Assignment> Find the line in the entries below that contains "Neural-network predictions for". Repeat it exactly, and every line after it through the line that contains "Lu3Sc2Zn5Rh5 (space group".
[[ Working data, beginning ]]
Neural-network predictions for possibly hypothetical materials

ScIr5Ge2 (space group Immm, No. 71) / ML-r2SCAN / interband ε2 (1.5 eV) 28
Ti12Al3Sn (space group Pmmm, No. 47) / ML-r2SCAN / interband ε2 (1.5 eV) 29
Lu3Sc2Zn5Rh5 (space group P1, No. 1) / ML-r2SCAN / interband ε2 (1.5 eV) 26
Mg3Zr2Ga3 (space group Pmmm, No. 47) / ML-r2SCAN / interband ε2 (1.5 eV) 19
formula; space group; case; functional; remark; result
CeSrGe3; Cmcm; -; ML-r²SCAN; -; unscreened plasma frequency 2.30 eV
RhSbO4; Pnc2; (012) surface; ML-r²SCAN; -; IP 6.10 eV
[[ Working data, end ]]
[[ Working data, beginning ]]
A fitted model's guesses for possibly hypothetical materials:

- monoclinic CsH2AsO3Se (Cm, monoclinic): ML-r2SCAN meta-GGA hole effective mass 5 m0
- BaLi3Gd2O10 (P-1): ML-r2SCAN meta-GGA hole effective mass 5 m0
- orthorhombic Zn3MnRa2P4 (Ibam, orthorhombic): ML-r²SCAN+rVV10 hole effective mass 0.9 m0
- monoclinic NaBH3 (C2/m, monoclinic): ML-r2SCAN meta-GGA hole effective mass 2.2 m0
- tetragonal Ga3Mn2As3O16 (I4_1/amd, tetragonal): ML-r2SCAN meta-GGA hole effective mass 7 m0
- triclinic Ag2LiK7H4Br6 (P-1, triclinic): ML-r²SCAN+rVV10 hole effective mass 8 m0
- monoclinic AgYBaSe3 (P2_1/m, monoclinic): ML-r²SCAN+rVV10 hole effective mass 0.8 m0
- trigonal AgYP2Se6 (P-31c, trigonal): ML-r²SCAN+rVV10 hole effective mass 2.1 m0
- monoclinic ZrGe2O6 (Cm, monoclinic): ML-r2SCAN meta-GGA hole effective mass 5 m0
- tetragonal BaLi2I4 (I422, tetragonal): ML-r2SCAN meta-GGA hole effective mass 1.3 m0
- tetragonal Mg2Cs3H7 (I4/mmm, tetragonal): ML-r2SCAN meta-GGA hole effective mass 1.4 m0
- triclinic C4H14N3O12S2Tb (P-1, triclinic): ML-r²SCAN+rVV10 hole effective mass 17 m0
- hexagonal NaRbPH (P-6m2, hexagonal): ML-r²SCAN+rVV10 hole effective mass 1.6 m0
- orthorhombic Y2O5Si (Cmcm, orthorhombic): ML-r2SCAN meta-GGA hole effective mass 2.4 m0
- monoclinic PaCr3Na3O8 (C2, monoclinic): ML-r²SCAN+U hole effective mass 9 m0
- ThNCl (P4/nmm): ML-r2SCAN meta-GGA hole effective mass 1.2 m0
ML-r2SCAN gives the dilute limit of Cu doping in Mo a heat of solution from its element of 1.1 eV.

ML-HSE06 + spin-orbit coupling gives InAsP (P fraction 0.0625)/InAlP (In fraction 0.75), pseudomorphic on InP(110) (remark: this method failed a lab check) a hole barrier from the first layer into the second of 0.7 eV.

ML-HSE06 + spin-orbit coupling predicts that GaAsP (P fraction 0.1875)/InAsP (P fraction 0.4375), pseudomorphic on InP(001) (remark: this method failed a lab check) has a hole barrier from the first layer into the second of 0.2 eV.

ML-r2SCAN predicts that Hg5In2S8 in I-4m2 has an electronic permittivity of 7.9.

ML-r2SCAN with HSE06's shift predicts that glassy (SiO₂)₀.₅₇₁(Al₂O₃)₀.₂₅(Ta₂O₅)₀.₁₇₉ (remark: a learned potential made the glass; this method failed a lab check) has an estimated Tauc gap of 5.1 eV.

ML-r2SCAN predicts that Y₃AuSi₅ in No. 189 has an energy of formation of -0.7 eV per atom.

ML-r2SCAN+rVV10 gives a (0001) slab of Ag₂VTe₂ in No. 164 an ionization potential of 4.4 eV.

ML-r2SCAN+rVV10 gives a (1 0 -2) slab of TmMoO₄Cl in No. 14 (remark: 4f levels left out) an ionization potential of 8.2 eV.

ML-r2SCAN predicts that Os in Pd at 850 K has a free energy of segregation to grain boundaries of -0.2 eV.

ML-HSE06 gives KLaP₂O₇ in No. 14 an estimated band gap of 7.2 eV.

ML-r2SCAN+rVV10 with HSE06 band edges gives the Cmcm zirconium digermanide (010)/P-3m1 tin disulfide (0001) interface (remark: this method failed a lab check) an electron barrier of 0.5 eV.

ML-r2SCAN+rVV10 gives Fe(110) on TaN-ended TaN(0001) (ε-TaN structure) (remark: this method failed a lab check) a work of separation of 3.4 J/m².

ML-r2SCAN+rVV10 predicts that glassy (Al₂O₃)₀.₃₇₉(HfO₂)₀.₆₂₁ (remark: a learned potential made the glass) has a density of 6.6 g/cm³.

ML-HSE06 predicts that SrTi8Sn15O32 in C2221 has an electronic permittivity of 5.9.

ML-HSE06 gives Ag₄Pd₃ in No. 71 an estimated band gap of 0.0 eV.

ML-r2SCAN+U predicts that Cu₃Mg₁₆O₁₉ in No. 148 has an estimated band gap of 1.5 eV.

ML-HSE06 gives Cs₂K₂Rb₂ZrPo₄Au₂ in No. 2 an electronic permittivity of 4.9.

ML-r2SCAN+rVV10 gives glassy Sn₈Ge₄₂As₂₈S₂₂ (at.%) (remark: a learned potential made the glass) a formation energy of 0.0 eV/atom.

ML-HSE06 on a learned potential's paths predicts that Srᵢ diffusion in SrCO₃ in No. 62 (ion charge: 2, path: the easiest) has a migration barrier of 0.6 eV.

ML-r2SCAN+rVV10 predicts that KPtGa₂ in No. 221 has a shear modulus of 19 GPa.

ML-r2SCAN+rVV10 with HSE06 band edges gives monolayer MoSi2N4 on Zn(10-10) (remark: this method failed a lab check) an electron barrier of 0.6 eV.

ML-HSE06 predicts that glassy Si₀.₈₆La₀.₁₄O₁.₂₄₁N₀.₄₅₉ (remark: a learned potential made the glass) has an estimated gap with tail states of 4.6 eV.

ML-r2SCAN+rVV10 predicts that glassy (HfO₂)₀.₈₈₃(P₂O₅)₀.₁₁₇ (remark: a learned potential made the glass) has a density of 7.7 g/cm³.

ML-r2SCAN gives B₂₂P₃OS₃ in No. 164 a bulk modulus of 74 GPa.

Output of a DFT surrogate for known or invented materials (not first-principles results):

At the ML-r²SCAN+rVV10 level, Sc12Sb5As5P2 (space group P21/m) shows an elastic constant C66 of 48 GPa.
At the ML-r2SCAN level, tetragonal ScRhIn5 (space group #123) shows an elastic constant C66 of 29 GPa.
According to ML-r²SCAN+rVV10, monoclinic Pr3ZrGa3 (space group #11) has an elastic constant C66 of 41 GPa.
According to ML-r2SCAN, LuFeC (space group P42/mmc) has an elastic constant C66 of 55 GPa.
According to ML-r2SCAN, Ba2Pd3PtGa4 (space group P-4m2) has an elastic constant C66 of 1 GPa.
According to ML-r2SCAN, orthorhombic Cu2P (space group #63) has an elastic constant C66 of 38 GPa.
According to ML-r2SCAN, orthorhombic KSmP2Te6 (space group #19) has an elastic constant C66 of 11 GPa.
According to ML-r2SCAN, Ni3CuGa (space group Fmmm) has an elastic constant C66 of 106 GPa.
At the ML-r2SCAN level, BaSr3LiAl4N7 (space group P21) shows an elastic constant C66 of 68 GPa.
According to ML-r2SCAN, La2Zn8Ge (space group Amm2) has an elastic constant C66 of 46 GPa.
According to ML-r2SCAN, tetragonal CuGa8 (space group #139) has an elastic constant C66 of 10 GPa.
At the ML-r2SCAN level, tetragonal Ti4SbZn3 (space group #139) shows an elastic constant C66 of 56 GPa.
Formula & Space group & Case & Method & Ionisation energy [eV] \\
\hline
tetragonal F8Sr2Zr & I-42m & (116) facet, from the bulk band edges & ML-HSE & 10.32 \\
[[ Working data, end ]]
[[ Working data, beginning ]]
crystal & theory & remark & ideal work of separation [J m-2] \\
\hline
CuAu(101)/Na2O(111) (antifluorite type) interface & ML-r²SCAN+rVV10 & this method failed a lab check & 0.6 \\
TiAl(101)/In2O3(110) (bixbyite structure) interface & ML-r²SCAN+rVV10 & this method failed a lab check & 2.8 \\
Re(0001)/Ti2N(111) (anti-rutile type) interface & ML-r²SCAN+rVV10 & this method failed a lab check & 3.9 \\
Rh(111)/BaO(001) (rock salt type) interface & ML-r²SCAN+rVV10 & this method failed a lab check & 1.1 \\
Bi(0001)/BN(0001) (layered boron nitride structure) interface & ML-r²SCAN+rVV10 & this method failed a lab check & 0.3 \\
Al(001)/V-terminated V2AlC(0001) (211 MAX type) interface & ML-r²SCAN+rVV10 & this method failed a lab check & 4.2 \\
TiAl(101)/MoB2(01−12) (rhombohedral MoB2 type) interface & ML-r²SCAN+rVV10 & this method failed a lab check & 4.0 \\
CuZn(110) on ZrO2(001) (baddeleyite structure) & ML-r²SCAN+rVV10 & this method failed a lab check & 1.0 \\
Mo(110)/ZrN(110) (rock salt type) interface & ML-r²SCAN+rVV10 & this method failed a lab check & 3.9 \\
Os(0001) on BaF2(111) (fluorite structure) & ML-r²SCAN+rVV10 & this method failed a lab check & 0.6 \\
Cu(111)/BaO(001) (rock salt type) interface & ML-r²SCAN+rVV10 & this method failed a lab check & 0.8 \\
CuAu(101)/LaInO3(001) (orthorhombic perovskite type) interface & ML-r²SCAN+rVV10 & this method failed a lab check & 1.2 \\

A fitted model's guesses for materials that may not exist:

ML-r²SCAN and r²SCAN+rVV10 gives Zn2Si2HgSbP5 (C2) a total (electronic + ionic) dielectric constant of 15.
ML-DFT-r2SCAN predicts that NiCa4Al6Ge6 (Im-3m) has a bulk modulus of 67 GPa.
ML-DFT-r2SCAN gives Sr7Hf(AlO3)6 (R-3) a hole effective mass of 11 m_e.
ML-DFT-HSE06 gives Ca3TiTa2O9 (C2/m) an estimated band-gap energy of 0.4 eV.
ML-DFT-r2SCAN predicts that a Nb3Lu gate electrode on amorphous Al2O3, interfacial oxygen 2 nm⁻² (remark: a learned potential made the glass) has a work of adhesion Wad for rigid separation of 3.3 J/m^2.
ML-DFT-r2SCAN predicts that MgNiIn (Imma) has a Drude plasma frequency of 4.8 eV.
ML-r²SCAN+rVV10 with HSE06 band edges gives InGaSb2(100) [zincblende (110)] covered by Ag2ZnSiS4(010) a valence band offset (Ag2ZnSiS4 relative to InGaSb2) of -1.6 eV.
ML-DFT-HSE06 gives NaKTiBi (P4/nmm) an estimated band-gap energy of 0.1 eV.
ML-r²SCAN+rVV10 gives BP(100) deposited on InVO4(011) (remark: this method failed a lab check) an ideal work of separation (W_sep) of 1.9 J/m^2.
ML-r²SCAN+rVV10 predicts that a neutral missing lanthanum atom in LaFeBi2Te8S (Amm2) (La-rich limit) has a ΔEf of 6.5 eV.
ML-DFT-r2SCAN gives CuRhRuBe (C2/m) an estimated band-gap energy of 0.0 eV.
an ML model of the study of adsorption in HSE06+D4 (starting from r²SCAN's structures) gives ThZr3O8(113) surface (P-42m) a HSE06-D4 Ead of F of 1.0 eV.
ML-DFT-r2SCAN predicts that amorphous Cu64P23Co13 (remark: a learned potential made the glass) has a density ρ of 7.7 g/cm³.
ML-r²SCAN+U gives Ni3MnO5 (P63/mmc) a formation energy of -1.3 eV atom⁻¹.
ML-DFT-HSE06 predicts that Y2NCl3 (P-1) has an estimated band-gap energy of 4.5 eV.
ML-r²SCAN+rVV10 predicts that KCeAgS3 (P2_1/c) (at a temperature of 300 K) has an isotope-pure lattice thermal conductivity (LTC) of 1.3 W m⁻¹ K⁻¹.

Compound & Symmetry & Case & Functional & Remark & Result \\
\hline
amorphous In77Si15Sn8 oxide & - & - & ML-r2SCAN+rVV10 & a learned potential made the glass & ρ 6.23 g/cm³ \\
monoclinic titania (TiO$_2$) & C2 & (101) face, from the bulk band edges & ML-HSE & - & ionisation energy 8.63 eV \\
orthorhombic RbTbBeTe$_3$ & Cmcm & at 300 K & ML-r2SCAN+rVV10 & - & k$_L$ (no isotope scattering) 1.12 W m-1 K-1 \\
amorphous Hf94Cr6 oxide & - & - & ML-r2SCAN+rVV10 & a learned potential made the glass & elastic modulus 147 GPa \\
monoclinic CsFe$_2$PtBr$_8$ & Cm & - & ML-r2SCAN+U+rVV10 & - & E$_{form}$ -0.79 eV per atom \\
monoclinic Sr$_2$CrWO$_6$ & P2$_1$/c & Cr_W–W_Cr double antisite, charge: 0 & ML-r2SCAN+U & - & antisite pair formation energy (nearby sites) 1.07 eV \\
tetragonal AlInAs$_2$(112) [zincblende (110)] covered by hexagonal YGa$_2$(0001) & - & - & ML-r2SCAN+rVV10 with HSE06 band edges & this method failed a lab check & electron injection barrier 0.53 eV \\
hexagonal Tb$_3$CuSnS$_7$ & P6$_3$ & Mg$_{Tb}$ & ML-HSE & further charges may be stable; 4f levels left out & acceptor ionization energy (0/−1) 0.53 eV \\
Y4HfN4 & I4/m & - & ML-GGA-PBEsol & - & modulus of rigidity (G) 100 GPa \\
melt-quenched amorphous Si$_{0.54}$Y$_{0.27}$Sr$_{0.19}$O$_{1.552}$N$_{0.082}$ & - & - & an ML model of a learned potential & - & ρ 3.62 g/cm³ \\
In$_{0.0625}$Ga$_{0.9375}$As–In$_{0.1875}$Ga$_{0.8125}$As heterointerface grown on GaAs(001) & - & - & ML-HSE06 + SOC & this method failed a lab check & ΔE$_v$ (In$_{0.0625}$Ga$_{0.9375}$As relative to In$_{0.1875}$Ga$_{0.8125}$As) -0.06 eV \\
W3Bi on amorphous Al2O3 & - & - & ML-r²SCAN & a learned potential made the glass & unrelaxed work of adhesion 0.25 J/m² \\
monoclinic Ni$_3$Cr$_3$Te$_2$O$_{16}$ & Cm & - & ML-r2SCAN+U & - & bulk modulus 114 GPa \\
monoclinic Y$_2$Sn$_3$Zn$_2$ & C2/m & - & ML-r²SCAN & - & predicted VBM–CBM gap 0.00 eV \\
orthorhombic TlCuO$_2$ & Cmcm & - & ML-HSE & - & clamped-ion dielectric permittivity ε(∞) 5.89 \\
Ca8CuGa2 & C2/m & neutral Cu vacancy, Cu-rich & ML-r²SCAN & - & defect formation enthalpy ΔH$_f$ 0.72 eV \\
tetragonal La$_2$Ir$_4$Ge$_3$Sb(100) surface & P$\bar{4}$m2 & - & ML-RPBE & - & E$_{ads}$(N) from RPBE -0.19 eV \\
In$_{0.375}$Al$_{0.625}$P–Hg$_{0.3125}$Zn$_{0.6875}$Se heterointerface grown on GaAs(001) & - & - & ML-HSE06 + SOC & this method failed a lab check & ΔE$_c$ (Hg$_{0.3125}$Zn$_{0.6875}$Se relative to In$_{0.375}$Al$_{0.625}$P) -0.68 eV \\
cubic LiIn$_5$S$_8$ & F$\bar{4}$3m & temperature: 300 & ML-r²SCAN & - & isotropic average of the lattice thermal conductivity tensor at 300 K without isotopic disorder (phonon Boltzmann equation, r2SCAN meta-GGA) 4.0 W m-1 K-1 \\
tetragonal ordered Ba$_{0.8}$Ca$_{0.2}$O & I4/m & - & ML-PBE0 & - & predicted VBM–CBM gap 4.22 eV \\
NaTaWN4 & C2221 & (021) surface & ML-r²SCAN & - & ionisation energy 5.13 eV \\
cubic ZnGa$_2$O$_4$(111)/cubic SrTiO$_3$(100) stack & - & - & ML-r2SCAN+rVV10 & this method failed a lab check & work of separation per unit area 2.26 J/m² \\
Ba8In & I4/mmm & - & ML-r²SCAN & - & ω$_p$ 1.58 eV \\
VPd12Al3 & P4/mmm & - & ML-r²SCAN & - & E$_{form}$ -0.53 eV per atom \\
[[ Working data, end ]]
Exercise response>
Neural-network predictions for possibly hypothetical materials

ScIr5Ge2 (space group Immm, No. 71) / ML-r2SCAN / interband ε2 (1.5 eV) 28
Ti12Al3Sn (space group Pmmm, No. 47) / ML-r2SCAN / interband ε2 (1.5 eV) 29
Lu3Sc2Zn5Rh5 (space group P1, No. 1) / ML-r2SCAN / interband ε2 (1.5 eV) 26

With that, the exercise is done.